Please repeat the listing exactly, starting at its first line and stopping after the line that contains "of 158.3 GPa.".

-- Input follows --

DFT results

With GGA-PBEsol, we obtain for B2PSb (R3m, no. 160) a G_Hill of 108.1 GPa, a Young's modulus (Voigt–Reuss–Hill average) of 253.5 GPa, a C11 of 278.4 GPa, a C12 of 55.44 GPa and a C13 of 43.49 GPa.
With PET-OMAD-S (machine-learned potential), we obtain for NbMo (Pm-3m) a G_Hill of 56.79 GPa, a Young's modulus (Voigt–Reuss–Hill average) of 155.7 GPa, a C11 of 320.1 GPa, a C12 of 141.9 GPa, a C44 of 41.65 GPa and a ν (Hill average) of 0.371.
With GGA-PBEsol, we obtain for BiSeO (I4/mmm, no. 139) a G_Hill of 19.99 GPa, a Young's modulus (Voigt–Reuss–Hill average) of 55.24 GPa, a C11 of 132.4 GPa, a C12 of 78.79 GPa and a C13 of 43.71 GPa.
Calculations on As2S2Se (R-3m, no. 166) with LDA yield a G_Hill of 33.86 GPa, a Young's modulus (Voigt–Reuss–Hill average) of 82.31 GPa, a C11 of 133.0 GPa, a C12 of 37.24 GPa and a C13 of 25.94 GPa.
With PET-OMat-S (machine-learned potential), we obtain for CaMg2Pt3 (P4/mmm, no. 123) a G_Hill of 40.27 GPa, a Young's modulus (Voigt–Reuss–Hill average) of 106.9 GPa, a C11 of 129.1 GPa, a C12 of 74.94 GPa, a C13 of 95.76 GPa and a C33 of 158.3 GPa.
Calculations on V2Nb2CN3 (Pmm2, no. 25) with PET-OMat-S (machine-learned potential) yield a G_Hill of 200.3 GPa, a Young's modulus (Voigt–Reuss–Hill average) of 496.6 GPa, a ν (Hill average) of 0.240, a polycrystalline P-wave velocity of 9.107 km s⁻¹, a transverse wave speed cT in a polycrystalline solid of 5.330 km s⁻¹ and a Debye temperature (elastic) of 815.1 K.
With GGA-PBEsol, we obtain for AlGa3GeSb2Te (Cm) a G_Hill of 29.97 GPa, a Young's modulus (Voigt–Reuss–Hill average) of 75.36 GPa, a max. Γ phonon freq. (computed cell) of 343.9 cm-1, an excess enthalpy over a mechanical mixture of I-42m Ga4GeSb2Te and I-42m Al4GeSb2Te of 1.732 meV/atom, a ν (Hill average) of 0.257 and a polycrystalline P-wave velocity of 4.231 km s⁻¹.
With GGA-PBEsol, we obtain for BaCuF4 (P4/mbm, no. 127) a G_Hill of 21.69 GPa, a Young's modulus (Voigt–Reuss–Hill average) of 58.10 GPa, a maximum spin magnetic moment on a single atom of 0.704 Bohr magnetons, a ν (Hill average) of 0.340, a polycrystalline P-wave velocity of 4.326 km s⁻¹ and a transverse wave speed cT in a polycrystalline solid of 2.132 km s⁻¹.
Calculations on AuRhO2 (P6_3/mmc, no. 194) with MACE-MPA-0 (machine-learned potential) yield a G_Hill of 45.07 GPa, a Young's modulus (Voigt–Reuss–Hill average) of 122.2 GPa, a C11 of 182.5 GPa, a C12 of 107.6 GPa, a C13 of 102.1 GPa and a C33 of 314.4 GPa.
With MACE-MPA-0 (machine-learned potential), we obtain for K2PbSeSO8 (R3m, no. 160) a G_Hill of 12.22 GPa, a Young's modulus (Voigt–Reuss–Hill average) of 32.34 GPa, a max. Γ phonon freq. (computed cell) of 1040 cm-1, a ν (Hill average) of 0.323, a polycrystalline P-wave velocity of 3.310 km s⁻¹ and a transverse wave speed cT in a polycrystalline solid of 1.692 km s⁻¹.
With PET-MAD-S 1.6 (machine-learned potential), we obtain for In3Al3P5N (P3m1, no. 156) a G_Hill of 40.85 GPa, a Young's modulus (Voigt–Reuss–Hill average) of 104.7 GPa, a C11 of 141.6 GPa, a C12 of 51.23 GPa, a C13 of 42.27 GPa and a C33 of 165.6 GPa.
Calculations on RbScTe2 (R-3m, no. 166) with PET-OMat-S (machine-learned potential) yield a G_Hill of 17.56 GPa, a Young's modulus (Voigt–Reuss–Hill average) of 43.85 GPa, a C11 of 53.35 GPa, a C12 of 14.68 GPa, a C13 of 18.00 GPa and a C33 of 53.40 GPa.
Calculations on BaTiIrGa (F-43m, no. 216) with SevenNet-l3i5 (machine-learned potential) (remark: doubtful: the cell is unstable against strain in DFT) yield a G_Hill of 5.63 GPa, a Young's modulus (Voigt–Reuss–Hill average) of 16.58 GPa, a C11 of 117.3 GPa, a C12 of 96.87 GPa, a C44 of 3.69 GPa and a ν (Hill average) of 0.473.
With PET-OMat-S (machine-learned potential), we obtain for Ni5PtB6 (Cm, no. 8) a G_Hill of 55.62 GPa, a Young's modulus (Voigt–Reuss–Hill average) of 151.9 GPa, a max. Γ phonon freq. (computed cell) of 741.1 cm-1, an excess enthalpy over a mechanical mixture of R-3m PtB and R-3m NiB of 7.109 meV/atom, a ν (Hill average) of 0.365 and a polycrystalline P-wave velocity of 5.658 km s⁻¹.
Calculations on Zn3Ga3Sb2AsS3 (Cm, no. 8) with GGA-PBEsol yield a G_Hill of 33.67 GPa, a Young's modulus (Voigt–Reuss–Hill average) of 85.61 GPa, a max. Γ phonon freq. (computed cell) of 310.1 cm-1, an excess enthalpy over a mechanical mixture of R3m ZnGaAsS and R3m ZnGaSbS of 2.551 meV/atom, a ν (Hill average) of 0.271 and a polycrystalline P-wave velocity of 4.662 km s⁻¹.
With SOGGA, we obtain for Hg2Zn4SeTe5 (P3m1, no. 156) a G_Hill of 19.18 GPa, a Young's modulus (Voigt–Reuss–Hill average) of 50.98 GPa, a C11 of 75.54 GPa, a C12 of 39.17 GPa, a C13 of 31.05 GPa and a C33 of 95.12 GPa.
Calculations on CdHg3ZnS5 (R3m, no. 160) with PET-OMat-S (machine-learned potential) yield a G_Hill of 17.98 GPa, a Young's modulus (Voigt–Reuss–Hill average) of 48.43 GPa, a C11 of 79.64 GPa, a C12 of 38.64 GPa, a C13 of 36.65 GPa and a C33 of 91.91 GPa.
With MACE-MPA-0 (machine-learned potential), we obtain for ScZr3O (Pm-3m, no. 221) a G_Hill of 57.51 GPa, a Young's modulus (Voigt–Reuss–Hill average) of 146.1 GPa, a C11 of 154.0 GPa, a C12 of 81.63 GPa, a C44 of 78.48 GPa and a ν (Hill average) of 0.270.
Calculations on LuOs2Al2B (P4/mmm, no. 123) with PET-OMat-S (machine-learned potential) yield a G_Hill of 88.83 GPa, a Young's modulus (Voigt–Reuss–Hill average) of 224.9 GPa, a C11 of 397.1 GPa, a C12 of 76.17 GPa, a C13 of 62.90 GPa and a C33 of 269.5 GPa.
With PET-OMAD-S (machine-learned potential), we obtain for CaTlSbBr3Cl3 (P1, no. 1) a G_Hill of 5.07 GPa, a Young's modulus (Voigt–Reuss–Hill average) of 13.67 GPa, a max. Γ phonon freq. (computed cell) of 234.8 cm-1, an excess enthalpy over a mechanical mixture of P312 CaTlSbCl6 and P312 CaTlSbBr6 of 0.411 meV/atom, a ν (Hill average) of 0.348 and a polycrystalline P-wave velocity of 2.358 km s⁻¹.
Calculations on MgZn4S4Se (R3m, no. 160) with PET-OMAD-S (machine-learned potential) yield a G_Hill of 27.88 GPa, a Young's modulus (Voigt–Reuss–Hill average) of 73.57 GPa, a C11 of 108.3 GPa, a C12 of 51.95 GPa, a C13 of 40.36 GPa and a C33 of 129.6 GPa.
Calculations on Ba6GeO8 (Fm-3m, no. 225) with rigid-ion Morse (force field) yield a G_Hill of 35.76 GPa, a Young's modulus (Voigt–Reuss–Hill average) of 89.97 GPa, a C11 of 125.2 GPa, a C12 of 30.39 GPa, a C44 of 29.57 GPa and a ν (Hill average) of 0.258.
Calculations on K2NaI2Br (Immm) with GGA-PBEsol yield a G_Hill of 7.23 GPa, a Young's modulus (Voigt–Reuss–Hill average) of 18.53 GPa, a max. Γ phonon freq. (computed cell) of 140.4 cm-1, a ν (Hill average) of 0.282, a polycrystalline P-wave velocity of 2.719 km s⁻¹ and a transverse wave speed cT in a polycrystalline solid of 1.499 km s⁻¹.
Calculations on Rb2TeO4 (I-42m, no. 121) with LDA yield a G_Hill of 2.43 GPa, a Young's modulus (Voigt–Reuss–Hill average) of 7.00 GPa, a C11 of 30.34 GPa, a C12 of 21.35 GPa and a C13 of 17.02 GPa.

-- Input concluded --

-- Answer box --
DFT results

With GGA-PBEsol, we obtain for B2PSb (R3m, no. 160) a G_Hill of 108.1 GPa, a Young's modulus (Voigt–Reuss–Hill average) of 253.5 GPa, a C11 of 278.4 GPa, a C12 of 55.44 GPa and a C13 of 43.49 GPa.
With PET-OMAD-S (machine-learned potential), we obtain for NbMo (Pm-3m) a G_Hill of 56.79 GPa, a Young's modulus (Voigt–Reuss–Hill average) of 155.7 GPa, a C11 of 320.1 GPa, a C12 of 141.9 GPa, a C44 of 41.65 GPa and a ν (Hill average) of 0.371.
With GGA-PBEsol, we obtain for BiSeO (I4/mmm, no. 139) a G_Hill of 19.99 GPa, a Young's modulus (Voigt–Reuss–Hill average) of 55.24 GPa, a C11 of 132.4 GPa, a C12 of 78.79 GPa and a C13 of 43.71 GPa.
Calculations on As2S2Se (R-3m, no. 166) with LDA yield a G_Hill of 33.86 GPa, a Young's modulus (Voigt–Reuss–Hill average) of 82.31 GPa, a C11 of 133.0 GPa, a C12 of 37.24 GPa and a C13 of 25.94 GPa.
With PET-OMat-S (machine-learned potential), we obtain for CaMg2Pt3 (P4/mmm, no. 123) a G_Hill of 40.27 GPa, a Young's modulus (Voigt–Reuss–Hill average) of 106.9 GPa, a C11 of 129.1 GPa, a C12 of 74.94 GPa, a C13 of 95.76 GPa and a C33 of 158.3 GPa.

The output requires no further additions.